- _WHAT YOU NEED TO DO_
Return exactly the lines below, starting with the one that has "ML-r²SCAN gives GdMnP" and going on through the one that has "ML-r2SCAN+rVV10 run on TiO2".

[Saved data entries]
* * * *

Predictions of a model fitted to DFT for possibly hypothetical materials:

ML-r2SCAN predicts that orthorhombic Ho₂InTcH₉ (space group C222₁) has a bulk modulus B of 84 GPa.
ML-r2SCAN with HSE06's shift gives amorphous Si64Li25B11 oxide (remark: a learned potential made the glass; this method failed a lab check) a predicted E_Tauc of 7.14 eV.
A fitted model's guesses for possibly hypothetical materials

crystal & theory & remark & elastic modulus [GPa] \\
\hline
amorphous Bi49Si43Al8 oxide & ML-r²SCAN+rVV10 & a learned potential made the glass & 58 \\
amorphous Ba67La18Al10Fe5 oxide & ML-r²SCAN+rVV10 & a learned potential made the glass & 46.5 \\
a-Ta$_{16.5}$Te$_{6.6}$Zr$_{3.9}$Nb$_{3}$O$_{69.9}$ & ML-r²SCAN+rVV10 & a learned potential made the glass & 81 \\
amorphous Hf$_{0.8}$Sr$_{0.11}$Si$_{0.09}$O$_{0.389}$N$_{1.001}$ & ML-r²SCAN+rVV10 & a learned potential made the glass & 146 \\
a-Zr$_{17.1}$Ta$_{14}$O$_{69}$ & ML-r²SCAN+rVV10 & a learned potential made the glass & 117 \\
amorphous Si68Ca24Ti8 oxide & ML-r²SCAN+rVV10 & a learned potential made the glass & 67 \\
amorphous germanium-tellurium-selenium (23 at.% Ge, 73 at.% Te and 4 at.% Se) & ML-r²SCAN+rVV10 & a learned potential made the glass & 19.4 \\
a-Nb$_{17.6}$Mg$_{15.1}$Ga$_{3.2}$O$_{64}$ & ML-r²SCAN+rVV10 & a learned potential made the glass & 97 \\
a-Sr$_{44}$Zn$_{6}$O$_{50}$ & ML-r²SCAN+rVV10 & a learned potential made the glass & 53 \\
a-Zr$_{12.9}$Nb$_{11.8}$Al$_{8.5}$Ba$_{3.7}$O$_{45.4}$N$_{17.7}$ & ML-r²SCAN+rVV10 & a learned potential made the glass & 120 \\
a-Ta$_{22.2}$Ca$_{15.5}$O$_{44.9}$N$_{17.4}$ & ML-r²SCAN+rVV10 & a learned potential made the glass & 95 \\
amorphous Cr96Hf4 oxide & ML-r²SCAN+rVV10 & a learned potential made the glass & 43.1 \\
amorphous In48Si7Te34Se11 & ML-r²SCAN+rVV10 & a learned potential made the glass & 32.3 \\
a-Si$_{29.6}$Ca$_{10.9}$O$_{38}$N$_{21.4}$ & ML-r²SCAN+rVV10 & a learned potential made the glass & 108 \\
amorphous germanium-antimony-tellurium-selenium (41 at.% Ge, 33 at.% Sb, 17 at.% Te and 9 at.% Se) & ML-r²SCAN+rVV10 & a learned potential made the glass & 36.8 \\
amorphous Zr42Nb41Ta17 oxide & ML-r²SCAN+rVV10 & a learned potential made the glass & 98 \\
amorphous Y50Ta36Ti14 oxide & ML-r²SCAN+rVV10 & a learned potential made the glass & 110 \\
a-Zn$_{18.3}$In$_{12.9}$Sn$_{10.4}$O$_{58.4}$ & ML-r²SCAN+rVV10 & a learned potential made the glass & 109 \\
amorphous Sb20Ge20Se60 & ML-r²SCAN+rVV10 & a learned potential made the glass & 18.8 \\
a-Hf$_{16.2}$Zn$_{10.3}$Si$_{10.3}$O$_{63.2}$ & ML-r²SCAN+rVV10 & a learned potential made the glass & 108 \\
amorphous Zr65Hf26Al9 oxide & ML-r²SCAN+rVV10 & a learned potential made the glass & 143 \\
amorphous Sb29Ge18Te33S20 & ML-r²SCAN+rVV10 & a learned potential made the glass & 23.5 \\
amorphous zinc-tellurium-selenium (17 at.% Zn, 26 at.% Te and 57 at.% Se) & ML-r²SCAN+rVV10 & a learned potential made the glass & 21.1 \\
amorphous Sb38Ge32Se23Te7 & ML-r²SCAN+rVV10 & a learned potential made the glass & 33.1 \\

At the ML-r2SCAN level, La17CrSi6O36 (space group P1) shows a ferromagnetic stabilization energy relative to the lowest competing magnetic order of 0 meV per magnetic atom.

At the ML-r2SCAN level, BaPd3In2 (space group P6/mmm) shows an electrical resistivity times electron MFP of 21.4 ×10⁻¹⁶ Ω m².

According to ML-r²SCAN+rVV10, glassy Se0.64Ge0.27Si0.09 (remark: a learned potential made the glass) has an average coordination number of 2.7.

At the ML-r2SCAN level, V2Mo2Cr (space group Pccn) shows a degree of transport spin polarisation of -6 %.

According to ML-HSE06, Be2PN3 (space group Cmce) has an electronic polarisability of 5.79 Å³ per formula unit.

According to ML-PBEsol, Nb2Mn4Ge5 (space group R-3) has a ferromagnetic stabilization energy relative to the lowest competing magnetic order of 1 meV per magnetic atom.

According to ML-r2SCAN, HfZr3Ni8 (space group P1) has an imaginary dielectric function ε_2 (interband only) at 1.5 eV of 38.3.

According to ML-r2SCAN, V3Zn14Ag3 (space group C2/m) (remark: probably metallic, and in good metals electrons carry most of the heat) has an amorphous limit of the lattice thermal conductivity of 0.87 W/(m K).

At the ML-r2SCAN level, Sr2CaTi12P3N6 (space group P3m1) shows a CIE 1976 lightness of 74.3.

At the ML-r²SCAN+rVV10 with HSE06 band edges level, tetragonal Ag2BaGeS4(001) on perovskite YCrO3(110) shows an E_c(Ag2BaGeS4) - E_c(YCrO3) of -1.53 eV.

According to ML-r2SCAN, the (012) surface of Li2InO2F (space group Pmmn) has a predicted E_g(surface) of 2.56 eV.

According to ML-r2SCAN, YMn5Ga (space group P4/mmm) has a lowest bare plasma energy over all polarisations of 2.50 eV.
Properties predicted by machine learning for real and hypothetical materials (not calculations):

At the ML-r²SCAN level, Pd₇Zr₃Ge₄ [C2/m] shows an absorptive part of the interband relative permittivity at 1 eV of 34.2. At the ML-r²SCAN level, Ga₂PdBa₂ [C2/m] shows an absorptive part of the interband relative permittivity at 1 eV of 30.0. At the ML-r²SCAN level, Ag₄GaInZn₃Al [P4̄m2] shows an absorptive part of the interband relative permittivity at 1 eV of 37.8. According to ML-r²SCAN, Pt₄Rh₅ [I4/mmm] has an absorptive part of the interband relative permittivity at 1 eV of 54.4. According to ML-r²SCAN, Zn₇Pd₄Sr₃ [C2/m] has an absorptive part of the interband relative permittivity at 1 eV of 39.4. At the ML-r²SCAN level, Zn₂MgCa₄ [I4/mmm] shows an absorptive part of the interband relative permittivity at 1 eV of 28.3. At the ML-r²SCAN level, Cr₈Ti₃ [C2/m] shows an absorptive part of the interband relative permittivity at 1 eV of 29.0. According to ML-r²SCAN, Ru₃Ca₄Ge [Pmm2] has an absorptive part of the interband relative permittivity at 1 eV of 18.9. At the ML-r²SCAN level, Ni₃Th₈Pr₆Ce₄N₂₁ [R3] shows an absorptive part of the interband relative permittivity at 1 eV of 6.2. At the ML-r²SCAN level, In₄RhIrCa₂ [Amm2] shows an absorptive part of the interband relative permittivity at 1 eV of 27.2. At the ML-r²SCAN level, Cu₅PtY₃ [P6̄2m] shows an absorptive part of the interband relative permittivity at 1 eV of 38.4. At the ML-r²SCAN level, Ti3Cr2In3Ni4 [Immm] shows an absorptive part of the interband relative permittivity at 1 eV of 32.9. According to ML-r²SCAN, ZrHfN [I4̄m2] has an absorptive part of the interband relative permittivity at 1 eV of 27.3. According to ML-r²SCAN, Ga₃AuNb₂ [P6₃/mmc] has an absorptive part of the interband relative permittivity at 1 eV of 35.4. At the ML-r²SCAN level, Rh₂Mo₂V₃Mn [I4/mmm] shows an absorptive part of the interband relative permittivity at 1 eV of 61. According to ML-r²SCAN, Ru₅HfSc₂As₂ [P4/mbm] has an absorptive part of the interband relative permittivity at 1 eV of 17.9. At the ML-r²SCAN level, Cr₃MgNd₄SiSe₇ [Immm] shows an absorptive part of the interband relative permittivity at 1 eV of 7.3. According to ML-r²SCAN, AuBa₃Si [P2₁/m] has an absorptive part of the interband relative permittivity at 1 eV of 16.7. At the ML-r²SCAN level, InCo₂Mg₆ [R3m] shows an absorptive part of the interband relative permittivity at 1 eV of 41.6. According to ML-r²SCAN, Ga₄Ir₂Ba₃ [C2/m] has an absorptive part of the interband relative permittivity at 1 eV of 25.6. At the ML-r²SCAN level, OPd₁₂B₆ [R3̄m] shows an absorptive part of the interband relative permittivity at 1 eV of 30.9. At the ML-r²SCAN level, Li₂TiYP₄ [P2/m] shows an absorptive part of the interband relative permittivity at 1 eV of 13.3. According to ML-r²SCAN, Pt₈Pd₂Rh [C2/m] has an absorptive part of the interband relative permittivity at 1 eV of 63. At the ML-r²SCAN level, SrRuPd2 [P4/nmm] shows an absorptive part of the interband relative permittivity at 1 eV of 33.2. At the ML-r²SCAN level, Ru2RhPt [P4/mmm] shows an absorptive part of the interband relative permittivity at 1 eV of 82. According to ML-r²SCAN, Zr2Au [P3m1] has an absorptive part of the interband relative permittivity at 1 eV of 42.9. According to ML-r²SCAN, Hf₂InGa₂Ge₅Ir₁₀ [P6̄2m] has an absorptive part of the interband relative permittivity at 1 eV of 26.5. At the ML-r²SCAN level, AuAgYSi₂ [I4̄m2] shows an absorptive part of the interband relative permittivity at 1 eV of 27.1. According to ML-r²SCAN, NiSr₃O₅ [P4/mmm] has an absorptive part of the interband relative permittivity at 1 eV of 3.23. According to ML-r²SCAN, Cu₆Y₅ [Cmmm] has an absorptive part of the interband relative permittivity at 1 eV of 44.1. At the ML-r²SCAN level, LaCrAg4In2 [R-3m] shows an absorptive part of the interband relative permittivity at 1 eV of 37.1. According to ML-r²SCAN, Ba₆Al₁₄Ge₃Os₇ [I4̄3m] has an absorptive part of the interband relative permittivity at 1 eV of 20.5.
Predictions of a model fitted to DFT for possibly hypothetical materials

[ML-HSE06 with spin–orbit coupling] Cd0.4375Mg0.5625Se/In0.75Ga0.25As on InAs(001) (remark: this method failed a lab check): electron barrier from the first layer into the second = -0.83 eV
[ML-r2SCAN] orthorhombic SrW5Si3 [Imma, no. 74]: bulk modulus = 178 GPa
[ML-r2SCAN] a-Si–Ta–Sr–O (23.5 at.% Si, 6.4 at.% Ta, 3.7 at.% Sr and 66.5 at.% O) (remark: a learned potential made the glass): predicted gap with tail states = 3.97 eV
[ML-r2SCAN] tetragonal TiRe3 (100) surface [P42/mmc, no. 131]: surface energy = 3.17 J/m²
[ML-HSE06] cubic Na3LaTi2Ta2O12 [Pn-3, no. 201]: electronic permittivity = 4.86
[ML-r2SCAN+rVV10] monoclinic Ba2CeUS6 (100) surface [P21/c, no. 14]: ionization potential = 4.36 eV
[an ML model of a dielectric-dependent hybrid with spin–orbit coupling] β-AlGaO3/β-(AlxIn1−x)2O3 (x = 0.75), coherently strained to (010)-oriented β-Al0.25Ga1.75O3 (remark: this method failed a lab check): hole barrier from the first layer into the second = 0.24 eV
[ML-r2SCAN+rVV10 with HSE06 band edges] Fm-3m NaF(100) on Fd-3m Ge(110): valence offset (film less substrate) = -4.89 eV
[ML-r2SCAN] trigonal PbNb6S8 [P-3, no. 147], neutral missing Pb atom, Pb-rich conditions: defect formation energy = 0.62 eV
[ML-r2SCAN] amorphous Ti65Ta20Si15 oxide (remark: a learned potential made the glass): predicted gap with tail states = 2.97 eV
[ML-r2SCAN] V2O5 [Pnma], (100) surface: surface energy = 0.22 J/m²
[ML-r2SCAN+rVV10] tetragonal Mg9Zn2CdSe8S4 [P4/nmm, no. 129]: shear modulus = 39.0 GPa
[ML-r2SCAN+rVV10] a-La–Ti–Sc–O (27.9 at.% La, 8.8 at.% Ti, 1.5 at.% Sc and 61.8 at.% O) (remark: a learned potential made the glass): Young's modulus = 87 GPa
[ML-r2SCAN] orthorhombic Bi6O7Cl3F [Pnma, no. 62]: mean electron mass = 0.61 electron masses
[ML-r2SCAN+rVV10] monoclinic C8H14N4O4S2Zn [C2/c, no. 15]: hole mass = 6.9 m_e
[ML-r2SCAN+rVV10] HoS (100) (Fm-3m) with an In (001) (I4/mmm) overlayer (remark: this method failed a lab check): work of separation = 1.14 J/m²
[ML-r2SCAN+rVV10] monoclinic SrHg2Sb2 [C2/m, no. 12]: predicted band gap = 0.00 eV
[ML-r2SCAN] cubic ScMgIrPt [F-43m, no. 216]: bulk modulus = 159 GPa
[ML-r2SCAN+rVV10 with HSE06 band edges] ZnGa2S4 (100) (I-4)/LaAlO3 (100) (Pm-3m) heterointerface: valence offset (film less substrate) = -1.00 eV
[ML-r2SCAN+rVV10 with HSE06 band edges] LiNbO3 (11−20)–Li (110) interface: electron barrier = 0.40 eV
[ML-HSE06] orthorhombic Ag3AsS4 [Pmn21, no. 31], N substituting for S (remark: further charges may be stable): transition level above valence band (+1/0) = 0.14 eV
[ML-r2SCAN] Y3Rh4Sn4 [P4mm], neutral Y vacancy, Y-rich: defect formation energy = 3.36 eV
[ML-r2SCAN] triclinic Ba2Y2S5 [P-1, no. 2]: mean lattice thermal conductivity with one isotope of each element at 300 K by the Boltzmann equation in r2SCAN = 2.24 W/(m K)
[ML-r2SCAN+rVV10 with HSE06 band edges] monolayer WSSe (Se side down) on a Cu3Au (111) electrode (remark: this method failed a lab check): electron barrier = 0.91 eV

Crystal & Space group & Case & Theory & Energy to exchange two nearby atoms [eV] \\
\hline
orthorhombic Sc$_7$Rh$_2$Se$_2$ & Imm2 & Sc and Se on each other's sites, charge: 0 & ML-r²SCAN & 2.9 \\
monoclinic NaTlNiF$_6$ & P2$_1$ & Ni and Tl on each other's sites, charge: 0 & ML-r2SCAN+U & 0.6 \\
Learned estimates of DFT results (not first-principles results)

ML-r²SCAN gives GdMnP [Pnma] a bulk modulus (K) of 87 GPa. ML-r²SCAN gives Y2Pd4GaP3 [#115] a bulk modulus (K) of 134 GPa.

Properties predicted by machine learning for materials that may not exist

ML-r2SCAN+rVV10 run on YPtSb (110) deposited on BiInO3 (100) (remark: this method failed a lab check) finished: W_sep = 1.76 J/m2
ML-r2SCAN+rVV10 run on TiO2 (100) (P4_2/mnm) deposited on Cu2GeS3 (010) (remark: this method failed a lab check) finished: W_sep = 0.61 J/m2
ML-r2SCAN+rVV10 run on NdMg2 (110) deposited on Nb5Se4 (110) (remark: this method failed a lab check) finished: W_sep = 1.60 J/m2
ML-r2SCAN+rVV10 run on Cmcm BaPd(010) on Fdd2 Y3Ge5(010) (remark: this method failed a lab check) finished: W_sep = 1.23 J/m2
ML-r2SCAN+rVV10 run on P63/mmc AuSn(10-11) on Cmc21 Rb2Se3(110) (remark: this method failed a lab check) finished: W_sep = 0.57 J/m2
ML-r2SCAN+rVV10 run on PtCoO2 (01-12) deposited on PtSe2 (0001) (remark: this method failed a lab check) finished: W_sep = 0.81 J/m2
ML-r2SCAN+rVV10 run on SrTe (100) deposited on Sb2S3 (100) (remark: this method failed a lab check) finished: W_sep = 0.29 J/m2
ML-r2SCAN+rVV10 run on Ag2F (10-10) deposited on Mg (10-10) (remark: this method failed a lab check) finished: W_sep = 2.76 J/m2
ML-r2SCAN+rVV10 run on Ca2AsI (10-11) deposited on cubic GaN (110) (remark: this method failed a lab check) finished: W_sep = 0.79 J/m2
ML-r2SCAN+rVV10 run on Hf (10-11) deposited on BaSiO3 (001) (remark: this method failed a lab check) finished: W_sep = 1.18 J/m2
ML-r2SCAN+rVV10 run on Im-3m Cs(111) on R-3m Ca2Pt3O8(0001) (remark: this method failed a lab check) finished: W_sep = 1.66 J/m2
ML-r2SCAN+rVV10 run on R-3m Ba3Nb2O8(01-12) on Fd-3m C(100), fit 4 (remark: this method failed a lab check) finished: W_sep = 1.35 J/m2
ML-r2SCAN+rVV10 run on CrN (100) deposited on FeGa3 (101) (remark: this method failed a lab check) finished: W_sep = 1.98 J/m2
ML-r2SCAN+rVV10 run on Au (111) deposited on WB (001) (remark: this method failed a lab check) finished: W_sep = 2.62 J/m2
ML-r2SCAN+rVV10 run on Nb (100) deposited on CoSi (110) (remark: this method failed a lab check) finished: W_sep = 4.19 J/m2
ML-r2SCAN+rVV10 run on RuAl (110) deposited on ScVO4 (100) (remark: this method failed a lab check) finished: W_sep = 1.23 J/m2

* * * *

- _ANSWER TO THIS EXERCISE_
ML-r²SCAN gives GdMnP [Pnma] a bulk modulus (K) of 87 GPa. ML-r²SCAN gives Y2Pd4GaP3 [#115] a bulk modulus (K) of 134 GPa.

Properties predicted by machine learning for materials that may not exist

ML-r2SCAN+rVV10 run on YPtSb (110) deposited on BiInO3 (100) (remark: this method failed a lab check) finished: W_sep = 1.76 J/m2
ML-r2SCAN+rVV10 run on TiO2 (100) (P4_2/mnm) deposited on Cu2GeS3 (010) (remark: this method failed a lab check) finished: W_sep = 0.61 J/m2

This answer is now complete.